▶ _Task objective_:
Retype, word for word, every line from the one holding "O 10.942 4.557 0.438" through the one holding "O 5.542 4.637 2.067" in the entries below, both included, and only those lines.

▶ _Data section_:
In 2.232 10.5 14.892
O 7.064 0.459 15.098
O 0.521 0.642 15.137
Hf 10.374 8.083 15.135
O 5.229 9.467 15.315
Hf 7.995 2.331 15.548
Hf 2.382 5.663 15.53
O 9.711 3.652 15.701
Hf 5.15 0.593 15.932
O 3.543 3.935 15.95
O 1.082 9.05 15.861
O 5.883 2.618 16.092
O 3.324 7.492 16.103
H 5.627 9.077 16.122
O 9.098 6.432 16.215
Hf 7.127 6.734 16.451
Hf 8.177 10.2 16.527
O 9.243 0.911 16.613
O 0.972 2.532 16.593
O 5.654 5.291 16.708
N 3.423 10.507 16.86
O 9.765 8.967 16.959
O 6.925 8.549 17.123
Hf 9.354 4.732 17.345
O 1.796 5.19 17.414
O 3.575 0.685 17.527
Hf 0.142 0.881 17.457
O 7.991 3.216 17.468
Hf 2.219 8.576 17.452
O 6.319 10.991 17.49
Hf 2.522 3.314 17.631
Hf 6.174 3.903 17.999
O 0.697 7.437 18.137
O 7.587 5.607 18.218
O 1.044 10.251 18.268
O 4.384 3.09 18.521
O 10.648 4.454 18.773
O 8.487 10.198 18.768
O 1.591 1.699 18.905
Hf 10.18 8.694 18.989
O 10.113 1.548 19.071
Hf 6.476 9.752 19.08
O 3.098 9.044 19.289
Hf 1.208 5.86 19.429
O 5.817 7.912 19.416
Hf 2.81 0.104 19.591
O 2.143 3.936 19.636
O 3.138 6.323 19.59
O 8.91 7.37 19.708
O 4.909 10.748 19.92
O 6.021 4.469 20.007
Hf 0.245 2.942 20.173
Hf 7.106 6.445 20.214
Hf 8.925 0.56 20.456
Hf 4.084 3.589 20.524
O 10.416 9.987 20.501
O 7.186 1.788 20.579
O 0.368 7.508 20.611
Hf 4.014 7.683 20.593
O 3.578 1.653 20.881
O 7.174 10.234 21.012
O 0.269 4.933 21.178
O 8.422 5.139 21.19
O 9.573 2.479 21.331
O 1.87 10.718 21.319
O 5.478 6.655 21.523
Hf 5.634 0.751 21.599
Hf 7.455 3.476 21.812
O 3.198 4.668 21.947
Hf 9.838 6.535 21.897
Hf 0.814 9.078 21.887
O 1.081 2.478 22.004
O 7.817 7.56 21.976
O 5.375 2.822 22.12
O 2.721 8.015 22.1
O 9.21 0.176 22.431
O 9.972 8.522 22.718
O 4.22 10.884 22.739
Hf 2.475 1.078 22.893
Hf 8.011 9.558 22.901
Hf 1.3 4.455 23.029
O 6.455 4.778 23.139
O 0.592 6.47 23.192
Hf 10.207 1.792 23.31
Hf 6.516 6.782 23.412
O 6.731 0.306 23.483
O 8.18 2.762 23.494
Hf 4.43 4.409 23.601
O 6.134 8.817 23.6
O 0.781 0.582 23.827
O 2.998 2.824 23.836
O 9.141 6.254 23.885
O 1.138 9.009 23.919
O 10.729 3.676 24.006
O 4.583 6.429 23.998
Hf 2.618 7.291 24.102
O 2.511 5.22 24.454
Hf 5.014 10.279 24.555
Hf 10.438 7.858 24.753
O 8.527 9.004 24.819
O 3.131 0.437 24.884
O 9.346 1.142 25.039
O 3.51 8.908 24.961
Hf 7.418 1.796 25.126
In 9.388 4.768 25.375
O 6.879 6.537 25.439
O 4.999 3.88 25.484
O 5.484 1.115 25.577
O 1.22 7.262 25.64
Hf 1.771 10.122 25.616
In 3.574 2.259 25.891
O 7.838 3.582 26.191

A periodic cell (HHf40In52NO157, charge +2), relaxed in r2SCAN:
251
Lattice="11 0 0 0 11 0 0 0 26.2338" pbc="T T T"
O 10.875 9.49 0.019
Hf 7.706 8.146 0.236
O 5.836 9.465 0.249
Hf 5.568 5.486 0.339
O 9.513 7.15 0.275
O 10.992 4.567 0.423
O 3.88 6.457 0.532
In 9.826 0.239 0.625
O 1.068 0.824 0.565
In 1.796 5.701 0.626
O 7.729 0.875 0.73
O 2.726 3.682 0.989
O 2.801 9.672 1.127
In 5.734 0.339 1.389
In 0.772 2.901 1.415
In 4.329 8.29 1.439
O 3.784 1.269 1.587
O 6.493 7.184 1.654
O 8.661 9.342 1.679
O 9.912 1.981 1.884
In 10.713 8.335 1.924
In 7.935 2.856 2.047
O 5.578 4.603 2.107
O 1.505 7.267 2.106
In 2.136 0.146 2.466
O 6.104 2.012 2.64
In 4.191 3.059 2.701
O 1.024 4.762 2.897
O 8.246 4.695 3.08
O 0.201 10.19 3.08
O 5.627 10.143 3.212
O 1.381 1.95 3.289
O 4.257 7.476 3.408
In 7.49 9.154 3.351
In 6.482 5.928 3.466
In 10.156 5.334 3.62
In 2.36 6.431 3.807
O 10.01 7.454 3.755
In 10.3 1.404 3.909
O 8.261 1.954 4.078
O 3.505 4.492 4.181
O 7.148 7.558 4.531
O 2.685 10.533 4.498
In 6.344 0.923 4.558
O 4.347 1.968 4.643
In 1.58 3.592 4.665
O 10.436 3.407 4.756
In 4.237 9.021 4.859
In 0.797 9.567 5.045
O 7.893 10.402 4.952
O 2.238 8.028 5.311
O 6.407 4.985 5.416
In 8.293 3.57 5.462
O 1.279 5.57 5.575
O 10.73 0.451 5.696
O 9.228 5.473 5.685
In 8.948 7.501 5.674
In 4.801 3.679 5.811
In 3.209 0.841 6.124
O 6.699 2.367 6.202
O 5.108 10.654 6.156
O 1.845 2.541 6.454
O 10.369 8.868 6.487
O 4.619 7.872 6.638
In 9.01 10.545 6.657
In 10.763 4.9 7.006
In 2.622 6.704 7.013
In 6.01 6.295 7.136
O 4.172 5.152 7.245
O 7.563 7.848 7.229
O 9.649 3.061 7.418
In 0.34 1.553 7.534
O 4.225 2.289 7.464
O 1.895 10.847 7.592
In 6.021 1.321 7.847
In 5.746 9.287 7.856
O 1.563 4.996 8.144
O 7.427 10.732 8.069
O 10.118 6.465 8.277
O 10.152 0.055 8.404
In 2.961 3.57 8.498
O 7.285 5.126 8.59
In 0.371 9.206 8.573
O 1.756 7.664 8.66
O 4.74 10.901 8.998
In 8.301 7.099 9.083
O 5.847 7.602 9.124
In 8.691 3.445 9.305
O 1.532 2.116 9.372
In 2.687 0.276 9.561
O 6.642 2.35 9.581
In 0.681 6.032 9.721
O 9.564 8.806 9.717
O 10.423 4.341 9.963
In 8.664 10.775 9.977
O 4.044 4.136 10.163
In 6.04 4.45 10.162
O 1.341 9.951 10.438
O 9.352 1.78 10.619
In 5.635 0.781 10.829
O 6.755 10.002 10.836
In 0.37 2.874 11.058
In 5.806 7.977 11.142
O 7.897 7.214 11.182
O 3.646 0.958 11.324
O 7.823 4.242 11.285
O 1.631 4.74 11.492
O 0.423 7.134 11.473
O 5.699 5.833 11.762
In 9.619 8.241 11.831
In 3.625 5.252 11.946
O 3.672 7.47 11.915
In 1.896 8.615 11.902
O 9.064 10.307 12.069
In 8.314 2.581 12.383
O 6.708 1.247 12.526
O 0.995 1.597 12.744
O 10.235 3.66 12.846
In 7.598 5.77 12.83
In 3.105 2.021 12.997
In 0.187 5.507 12.959
O 4.458 3.526 13.116
O 5.901 8.737 13.126
In 7.238 10.334 13.239
In 10.546 0.007 13.309
O 0.103 9.005 13.328
O 9.406 6.747 13.424
O 2.939 9.202 13.612
O 9.274 1.598 14.009
O 3.826 5.84 14.079
Hf 4.367 7.877 14.106
O 7.256 3.802 14.195
O 1.526 4.024 14.22
Hf 0.14 2.678 14.591
O 6.358 6.423 14.563
O 3.637 0.962 14.691
O 8.639 9.322 14.704
Hf 5.273 4.334 14.803
O 0.679 6.454 14.798
Hf 10.335 8.023 15.131
In 2.241 10.454 15.06
O 7 0.47 15.155
O 0.497 0.58 15.155
Hf 2.335 5.492 15.525
O 4.929 9.468 15.452
Hf 7.984 2.323 15.572
O 9.716 3.682 15.654
O 1.081 8.884 15.792
O 3.56 3.843 15.925
O 3.289 7.289 16.053
Hf 5.056 0.695 16.165
O 5.923 2.683 16.179
O 9.071 6.484 16.192
Hf 7.096 6.804 16.429
N 3.981 9.798 16.488
Hf 8.154 10.211 16.524
O 9.23 0.932 16.605
O 0.942 2.523 16.588
O 5.666 5.343 16.696
O 9.815 9.029 16.955
O 6.993 8.585 17.189
Hf 9.39 4.769 17.299
H 4.394 9.434 17.349
Hf 0.138 0.895 17.441
O 1.805 5.105 17.417
Hf 2.201 8.404 17.362
O 8.055 3.264 17.468
O 6.382 0.044 17.572
O 3.641 1.207 17.63
Hf 2.62 3.124 17.67
O 1.361 10.341 17.937
Hf 6.259 4.013 18.015
O 0.645 7.377 18.112
O 7.617 5.676 18.207
O 4.436 3.466 18.563
O 10.623 4.468 18.78
O 8.532 10.194 18.784
O 1.486 1.691 18.955
Hf 10.153 8.654 18.977
O 10.059 1.579 19.051
O 3.168 9.058 19.108
Hf 6.542 9.726 19.083
Hf 2.918 0.161 19.358
Hf 1.24 5.808 19.398
O 5.847 7.885 19.387
O 2.158 3.897 19.65
O 3.146 6.362 19.554
O 8.909 7.391 19.759
O 4.945 10.678 19.93
O 6.155 4.497 20.09
Hf 0.229 2.949 20.151
Hf 7.114 6.45 20.258
Hf 8.938 0.574 20.432
O 10.531 10.03 20.379
Hf 4.123 3.656 20.543
Hf 4.028 7.753 20.515
O 7.206 1.803 20.578
O 0.4 7.527 20.586
O 3.687 1.696 20.765
O 7.211 10.238 21.018
O 0.303 4.945 21.174
O 8.485 5.16 21.219
O 1.977 10.742 21.205
O 9.578 2.49 21.341
O 5.457 6.718 21.516
Hf 5.644 0.774 21.552
Hf 7.482 3.507 21.803
Hf 0.87 9.144 21.814
Hf 9.894 6.557 21.884
O 1.104 2.489 21.978
O 3.219 4.728 21.967
O 7.825 7.56 22.013
O 2.752 8.076 22.039
O 5.394 2.848 22.147
O 9.267 0.161 22.392
O 10.006 8.55 22.673
O 4.258 10.934 22.73
Hf 2.484 1.075 22.816
Hf 8.038 9.572 22.895
Hf 1.335 4.452 23.016
O 6.47 4.819 23.129
O 0.667 6.485 23.164
Hf 10.228 1.797 23.288
Hf 6.472 6.824 23.409
O 6.774 0.33 23.491
O 8.202 2.798 23.506
Hf 4.453 4.404 23.612
O 6.147 8.854 23.6
O 0.802 0.573 23.753
O 3.009 2.828 23.805
O 9.248 6.273 23.903
O 1.162 9.032 23.868
O 10.765 3.667 23.994
O 4.562 6.44 23.98
Hf 2.619 7.305 24.031
O 2.508 5.226 24.49
Hf 5.022 10.307 24.539
Hf 10.467 7.885 24.722
O 8.557 9.012 24.808
O 3.127 0.439 24.861
O 3.529 8.915 24.919
O 9.365 1.138 25.018
Hf 7.434 1.789 25.103
In 9.416 4.745 25.346
O 6.893 6.556 25.424
O 5.008 3.885 25.494
O 5.489 1.127 25.575
O 1.266 7.33 25.615
Hf 1.799 10.097 25.598
In 3.559 2.249 25.875
O 7.848 3.598 26.191

A periodic cell (HHf40In52NO157, charge +2), relaxed in r2SCAN:
251
Lattice="11 0 0 0 11 0 0 0 26.2338" pbc="T T T"
O 10.871 9.477 0.025
Hf 7.689 8.147 0.237
O 5.836 9.475 0.244
Hf 5.488 5.511 0.291
O 9.495 7.14 0.279
O 10.942 4.557 0.438
O 3.805 6.487 0.526
In 9.805 0.218 0.625
O 1.062 0.819 0.555
O 7.716 0.858 0.73
In 1.734 5.702 0.724
O 2.699 3.683 0.983
O 2.796 9.686 1.141
In 5.722 0.348 1.384
In 0.752 2.876 1.376
In 4.322 8.302 1.446
O 3.776 1.281 1.585
O 6.438 7.232 1.658
O 8.657 9.339 1.679
O 9.899 1.967 1.872
In 10.698 8.359 1.937
In 7.931 2.864 2.031
O 5.542 4.637 2.067
O 1.494 7.322 2.146
In 2.132 0.161 2.47
O 6.097 2.034 2.625
In 4.184 3.081 2.685
O 1.027 4.809 2.877
O 8.22 4.705 3.075
O 0.189 10.218 3.091
O 5.615 10.158 3.208
O 1.371 1.971 3.268
In 7.472 9.161 3.344
In 6.446 5.949 3.444
O 4.249 7.486 3.42
In 10.139 5.343 3.591
O 9.99 7.456 3.745
In 2.355 6.464 3.832
In 10.294 1.411 3.896
O 8.258 1.969 4.067
O 3.501 4.51 4.171
In 6.345 0.942 4.543
O 7.14 7.565 4.525
O 2.687 10.553 4.492
O 4.346 1.99 4.629
In 1.575 3.612 4.642
O 10.432 3.43 4.718
In 4.241 9.042 4.857
O 7.9 10.417 4.933
In 0.806 9.598 5.054
O 2.24 8.058 5.334
In 8.285 3.6 5.433
O 6.399 5.007 5.398
O 1.293 5.583 5.577
O 10.734 0.48 5.692
O 9.233 5.487 5.68
In 8.949 7.516 5.656
In 4.795 3.7 5.799
In 3.216 0.868 6.109
O 5.118 10.68 6.137
O 6.697 2.397 6.184
O 1.848 2.563 6.434
O 10.372 8.885 6.476
O 4.636 7.891 6.625
In 9.021 10.565 6.639
In 10.776 4.92 6.996
In 2.639 6.723 7.021
In 6.023 6.31 7.125
O 4.183 5.169 7.243
O 7.58 7.864 7.224
O 9.669 3.082 7.412
In 0.35 1.579 7.527
O 4.228 2.305 7.46
O 1.902 10.863 7.569
In 6.033 1.339 7.823
In 5.773 9.304 7.832
O 7.445 10.758 8.042
O 1.574 5.016 8.148
O 10.149 6.489 8.262
O 10.171 0.07 8.393
In 2.975 3.592 8.5
O 7.304 5.142 8.586
In 0.39 9.223 8.565
O 1.778 7.686 8.665
O 4.762 10.903 8.965
In 8.336 7.109 9.066
O 5.843 7.603 9.091
In 8.705 3.464 9.298
O 1.545 2.136 9.363
In 2.708 0.289 9.524
O 6.659 2.369 9.56
In 0.697 6.058 9.722
O 9.594 8.819 9.711
O 10.427 4.376 9.969
In 8.7 10.791 9.962
O 4.05 4.174 10.165
In 6.049 4.464 10.155
O 1.367 9.979 10.431
O 9.374 1.804 10.614
In 5.683 0.773 10.789
O 6.806 10.008 10.773
In 0.383 2.91 11.053
In 5.84 7.978 11.091
O 7.937 7.214 11.16
O 3.692 0.981 11.255
O 7.823 4.248 11.29
O 1.65 4.756 11.514
O 0.453 7.157 11.475
O 5.714 5.862 11.75
In 9.647 8.258 11.828
In 3.635 5.312 11.948
O 3.671 7.507 11.941
In 1.905 8.662 11.921
O 9.094 10.326 12.062
In 8.328 2.589 12.38
O 6.726 1.238 12.507
O 1.039 1.664 12.738
In 7.622 5.789 12.818
In 3.157 2.041 12.906
O 10.246 3.695 12.853
In 0.218 5.543 12.983
O 5.946 8.722 13.03
O 4.429 3.606 13.105
In 7.268 10.325 13.226
In 10.573 0.04 13.306
O 0.14 9.043 13.316
O 9.433 6.768 13.428
O 2.991 9.295 13.614
O 9.29 1.618 14.005
O 3.871 5.929 14.135
Hf 4.401 7.962 14.087
O 7.256 3.787 14.199
O 1.478 4.166 14.316
O 3.775 1.007 14.565
Hf 0.157 2.729 14.591
O 6.413 6.409 14.572
O 8.678 9.342 14.695
Hf 5.275 4.335 14.802
O 0.766 6.595 14.771
O 7.042 0.451 15.131
O 0.523 0.646 15.123
Hf 10.365 8.065 15.143
In 2.297 10.564 15.056
O 5.142 9.487 15.378
Hf 7.981 2.313 15.561
Hf 2.379 5.648 15.556
O 9.704 3.647 15.686
O 1.031 9.048 15.845
O 3.549 3.916 15.936
Hf 5.106 0.596 16.068
O 5.902 2.638 16.14
O 3.296 7.507 16.113
O 9.11 6.416 16.195
H 5.508 9.073 16.184
Hf 7.142 6.743 16.43
Hf 8.17 10.182 16.537
O 9.239 0.891 16.611
O 0.946 2.522 16.6
O 5.671 5.314 16.702
O 9.731 8.909 16.973
N 3.368 10.647 17.038
O 6.9 8.546 17.136
Hf 9.376 4.728 17.334
O 1.822 5.139 17.427
Hf 2.209 8.643 17.434
O 6.39 0.017 17.543
Hf 0.117 0.866 17.463
O 3.585 1.06 17.519
O 8.02 3.22 17.479
Hf 2.553 3.22 17.628
Hf 6.213 3.938 18.002
O 0.76 7.425 18.127
O 7.615 5.63 18.215
O 0.917 10.188 18.296
O 4.418 3.207 18.529
O 10.657 4.454 18.775
O 8.515 10.157 18.787
O 1.535 1.65 18.918
Hf 10.233 8.701 18.994
O 10.07 1.556 19.057
Hf 6.498 9.72 19.08
O 3.039 8.963 19.334
Hf 2.872 0.074 19.448
Hf 1.259 5.833 19.408
O 5.833 7.88 19.434
O 2.143 3.878 19.628
O 3.207 6.207 19.657
O 8.992 7.329 19.766
O 4.915 10.704 19.889
O 6.084 4.474 20.035
Hf 0.245 2.926 20.152
Hf 7.139 6.436 20.227
Hf 8.925 0.545 20.453
Hf 4.097 3.62 20.516
O 10.42 9.991 20.531
O 7.19 1.783 20.578
O 0.436 7.525 20.611
Hf 4.029 7.645 20.601
O 3.638 1.653 20.806
O 7.17 10.227 21.011
O 0.298 4.941 21.164
O 8.443 5.137 21.226
O 1.938 10.715 21.243
O 9.581 2.47 21.331
Hf 5.62 0.755 21.554
O 5.51 6.636 21.557
Hf 7.464 3.472 21.809
Hf 9.872 6.558 21.86
Hf 0.865 9.105 21.871
O 1.094 2.477 21.986
O 3.203 4.665 21.964
O 7.835 7.572 21.977
O 5.377 2.828 22.121
O 2.764 7.991 22.128
O 9.195 0.18 22.432
O 10.004 8.53 22.715
O 4.239 10.881 22.72
Hf 2.485 1.064 22.836
Hf 8.02 9.552 22.897
Hf 1.309 4.454 23.017
O 6.478 4.754 23.171
O 0.587 6.451 23.207
Hf 10.221 1.779 23.289
Hf 6.562 6.759 23.421
O 6.737 0.299 23.486
O 8.197 2.758 23.493
Hf 4.445 4.388 23.602
O 6.154 8.797 23.618
O 0.79 0.538 23.749
O 3.007 2.802 23.822
O 9.128 6.266 23.881
O 1.172 8.988 23.913
O 10.745 3.655 23.998
O 4.626 6.398 24.057
Hf 2.647 7.276 24.113
O 2.519 5.208 24.456
Hf 5.028 10.28 24.538
Hf 10.453 7.851 24.737
O 8.546 9.008 24.816
O 3.128 0.419 24.858
O 9.364 1.131 25.028
O 3.536 8.896 24.971
Hf 7.428 1.772 25.105
In 9.385 4.74 25.33
O 4.985 3.867 25.497
O 6.906 6.527 25.463
O 5.482 1.115 25.567
O 1.235 7.269 25.642
Hf 1.794 10.097 25.61
In 3.553 2.241 25.874
O 7.848 3.562 26.175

▶ _Task solution_:
O 10.942 4.557 0.438
O 3.805 6.487 0.526
In 9.805 0.218 0.625
O 1.062 0.819 0.555
O 7.716 0.858 0.73
In 1.734 5.702 0.724
O 2.699 3.683 0.983
O 2.796 9.686 1.141
In 5.722 0.348 1.384
In 0.752 2.876 1.376
In 4.322 8.302 1.446
O 3.776 1.281 1.585
O 6.438 7.232 1.658
O 8.657 9.339 1.679
O 9.899 1.967 1.872
In 10.698 8.359 1.937
In 7.931 2.864 2.031
O 5.542 4.637 2.067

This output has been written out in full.